**Exercise objective**
Among the entries below, find the lines holding "reversed" and copy them.

* * * * *

    3.000000   14.940829    9.782105    5.931473
    3.100000   13.949138   11.662819    6.631274
    3.200000   10.165919   10.068461    7.536924
    3.300000   11.238529    8.486945   13.144445
    3.400000   10.319777    8.503080   12.794380
    3.500000   11.070732    8.311890    9.948506
    3.600000   10.606242    8.245658    8.362003
    3.700000    8.299477    8.339810    7.916075
    3.800000    5.611477    6.958473    7.149979
    3.900000    5.286227    7.589195    9.178229
    4.000000    6.444348    7.569789    9.138649
    4.100000    6.035689    6.957855    7.265205
    4.200000    5.978466    8.348089    8.331931
    4.300000    5.397238    8.310067    8.492043
    4.400000    3.795138    7.261788    6.639721
    4.500000    4.187200    6.049861    5.481709
    4.600000    5.048766    6.019125    5.219553
    4.700000    5.424037    7.350142    5.180133
    4.800000    5.437749    7.599785    5.948611
    4.900000    5.106086    6.348582    6.451159
    5.000000    4.527004    5.227992    6.039219
    5.100000    4.396583    5.617813    6.853627
    5.200000    4.408697    5.152987    6.959352
    5.300000    5.646384    4.711039    5.258069
    5.400000    5.734295    4.212402    4.248900
    5.500000    4.396785    4.233000    4.228148
```

### At 300 K, pattern 1, forward

The least gap on the mesh is 1.4989 eV. VASP printed these diagonal components:

```
  frequency dependent IMAGINARY DIELECTRIC FUNCTION (independent particle, no local field effects) density-density
     E(ev)      X         Y         Z
    1.000000    0.000000    0.000000    0.000000
    1.100000    0.000000    0.000000    0.000000
    1.200000    0.000023    0.000000    0.000000
    1.300000    0.007956    0.000233    0.000199
    1.400000    0.378252    0.022299    0.020919
    1.500000    2.466403    0.460613    0.310113
    1.600000    2.299981    1.888827    0.808392
    1.700000    0.470364    1.459706    0.782461
    1.800000    0.271852    0.344874    0.734938
    1.900000    1.455093    0.462136    3.473856
    2.000000    4.222706    1.592388    4.786757
    2.100000    3.907157    3.068595    1.844870
    2.200000    1.920934    2.133946    1.202688
    2.300000    2.143745    1.426872    1.800266
    2.400000    4.039815    1.899899    2.554019
    2.500000    6.294803    2.421053    3.766547
    2.600000    7.800596    4.154160    5.365303
    2.700000    9.071821    6.040103    6.490067
    2.800000   11.039416    7.049892    6.604096
    2.900000   12.860727    8.400681    6.146975
    3.000000   13.500400    9.925404    6.526956
    3.100000   12.400439   10.158653    7.634390
    3.200000   11.680037    9.531489    9.688291
    3.300000   10.726715    8.453765   11.331076
    3.400000   10.381460    8.224683   10.575283
    3.500000   10.441306    8.672358    9.192007
    3.600000    9.399057    8.646696    8.687505
    3.700000    7.633619    8.084708    8.352079
    3.800000    6.196034    7.490817    8.314352
    3.900000    5.897396    7.294283    8.627695
    4.000000    6.053667    7.194532    8.300903
    4.100000    5.911252    7.440752    7.834849
    4.200000    5.456023    7.724785    7.621524
    4.300000    4.940128    7.510553    7.456508
    4.400000    4.582456    7.005337    6.793892
    4.500000    4.722263    6.480426    5.926963
    4.600000    5.070131    6.559886    5.327060
    4.700000    5.264567    6.942161    5.572026
    4.800000    5.266982    6.974610    6.106578
    4.900000    5.002442    6.205707    6.132898
    5.000000    4.839386    5.684628    6.202957
    5.100000    4.763946    5.568451    6.307308
    5.200000    4.828947    5.210860    5.905007
    5.300000    5.038201    4.658401    4.970667
    5.400000    4.895188    4.245709    4.334529
    5.500000    4.467187    3.965426    4.121478
```

### At 300 K, pattern 1, reversed

The least gap on the mesh is 1.4660 eV. VASP printed these diagonal components:

```
  frequency dependent IMAGINARY DIELECTRIC FUNCTION (independent particle, no local field effects) density-density
     E(ev)      X         Y         Z
    1.000000    0.000000    0.000000    0.000000
    1.100000    0.000002    0.000000    0.000000
    1.200000    0.001040    0.000208    0.000011
    1.300000    0.084548    0.017083    0.001109
    1.400000    1.013790    0.215214    0.033074
    1.500000    2.420749    0.653282    0.315264
    1.600000    1.811805    1.144653    0.725065
    1.700000    0.462150    1.340185    0.766979
    1.800000    0.451399    0.827385    0.970202
    1.900000    2.041919    0.938634    3.435372
    2.000000    3.605335    1.463796    3.879623
    2.100000    3.746166    2.210377    2.325099
    2.200000    2.243383    2.337054    1.672241
    2.300000    2.350130    2.082950    1.771769
    2.400000    4.187640    1.964869    2.438649
    2.500000    5.984855    2.662654    4.090928
    2.600000    7.945045    4.594745    5.295982
    2.700000    9.501171    6.585512    6.035432
    2.800000   10.538150    7.836705    6.435807
    2.900000   12.417861    9.414805    6.246569
    3.000000   13.137659    9.943510    6.798317
    3.100000   12.158441   10.146013    7.580594
    3.200000   11.105466    9.645982    8.856209
    3.300000   10.944612    8.634892   11.068592
    3.400000   10.854147    8.278650   11.287084
    3.500000   10.503029    8.254352    9.625959
    3.600000    9.426010    8.171938    8.477390
    3.700000    7.596382    7.871345    8.288085
    3.800000    6.360668    7.336266    8.380147
    3.900000    6.120395    7.155495    8.439500
    4.000000    5.910532    7.210398    8.103572
    4.100000    5.779197    7.438288    7.876271
    4.200000    5.609885    7.514249    7.889334
    4.300000    5.054882    7.256289    7.590026
    4.400000    4.732794    6.788883    6.608100
    4.500000    4.930722    6.451393    5.949003
    4.600000    5.076887    6.295635    5.753452
    4.700000    5.072594    6.501898    5.718594
    4.800000    4.856372    6.472104    5.850068
    4.900000    4.669580    6.064218    6.152587
    5.000000    4.612038    5.667298    6.196230
    5.100000    4.603202    5.464634    6.042960
    5.200000    4.826785    5.192263    5.719090
    5.300000    5.091876    4.725159    5.203032
    5.400000    4.964378    4.237122    4.596201
    5.500000    4.512757    3.947960    4.193395
```

### At 300 K, pattern 2, forward

The least gap on the mesh is 1.4439 eV. VASP printed these diagonal components:

```
  frequency dependent IMAGINARY DIELECTRIC FUNCTION (independent particle, no local field effects) density-density
     E(ev)      X         Y         Z
    1.000000    0.000000    0.000000    0.000000
    1.100000    0.000000    0.000000    0.000000
    1.200000    0.000436    0.000010    0.000027
    1.300000    0.054938    0.002524    0.003893
    1.400000    0.979694    0.102244    0.087134
    1.500000    2.698570    0.811695    0.369236
    1.600000    1.638305    1.787632    0.711376
    1.700000    0.435590    1.247590    0.840867
    1.800000    0.479619    0.580556    1.266718
    1.900000    2.044503    0.731245    3.731867
    2.000000    4.078095    1.996721    3.683972
    2.100000    3.416007    2.839661    2.029394
    2.200000    2.198924    2.236628    1.318757
    2.300000    2.637781    1.935112    1.848738
    2.400000    4.394592    1.988593    2.956934
    2.500000    6.361811    3.008284    4.131491
    2.600000    8.281410    5.254344    5.281575
    2.700000    9.552695    7.004605    6.017481
    2.800000   11.123479    7.825129    6.062459
    2.900000   12.654513    9.315470    6.211280
    3.000000   13.345698   10.335663    6.819217
    3.100000   11.860086    9.589195    7.627721
    3.200000   10.721614    9.254525    8.984335
    3.300000   10.730074    8.943913   10.555139
    3.400000   10.607170    8.879030   10.663679
    3.500000   10.139575    8.683099    9.555012
    3.600000    9.211526    8.073953    8.658001
    3.700000    7.584876    7.621035    8.327207
    3.800000    6.379005    7.453719    8.203025
    3.900000    6.164280    7.412603    8.423055
    4.000000    6.337605    7.282239    8.374735
    4.100000    6.031620    7.578061    8.263144
    4.200000    5.361631    7.556100    8.149989
    4.300000    4.919304    7.079030    7.722246
    4.400000    4.674155    6.739844    6.611297
    4.500000    4.722967    6.585789    5.676150
    4.600000    4.959613    6.472604    5.601398
    4.700000    5.065340    6.712935    5.722258
    4.800000    5.081887    6.588422    5.651778
    4.900000    4.859492    5.767291    5.795193
    5.000000    4.706631    5.421338    6.136505
    5.100000    4.706630    5.378627    6.407464
    5.200000    4.837492    4.939457    6.034472
    5.300000    5.052582    4.465616    5.069148
    5.400000    4.951072    4.137381    4.395938
    5.500000    4.495276    3.924383    4.213686
```

### At 300 K, pattern 2, reversed

The least gap on the mesh is 1.4967 eV. VASP printed these diagonal components:

```
  frequency dependent IMAGINARY DIELECTRIC FUNCTION (independent particle, no local field effects) density-density
     E(ev)      X         Y         Z
    1.000000    0.000000    0.000000    0.000000
    1.100000    0.000000    0.000000    0.000000
    1.200000    0.000034    0.000000    0.000000
    1.300000    0.010628    0.000109    0.000260
    1.400000    0.453062    0.016363    0.023432
    1.500000    2.639370    0.416628    0.313001
    1.600000    2.197006    1.721569    0.807842
    1.700000    0.480063    1.432407    0.695866
    1.800000    0.304922    0.498792    0.733340
    1.900000    1.485119    0.487617    3.471167
    2.000000    4.237442    1.501584    4.470935
    2.100000    3.966848    2.810751    2.127728
    2.200000    1.868407    2.279474    1.456734
    2.300000    2.120547    1.446722    1.791766
    2.400000    4.253804    1.926009    2.637829
    2.500000    6.251267    2.604568    3.991792
    2.600000    8.122196    4.009062    5.126936
    2.700000    9.691260    6.068503    6.196228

* * * * *

**Task output**
### At 300 K, pattern 1, reversed
### At 300 K, pattern 2, reversed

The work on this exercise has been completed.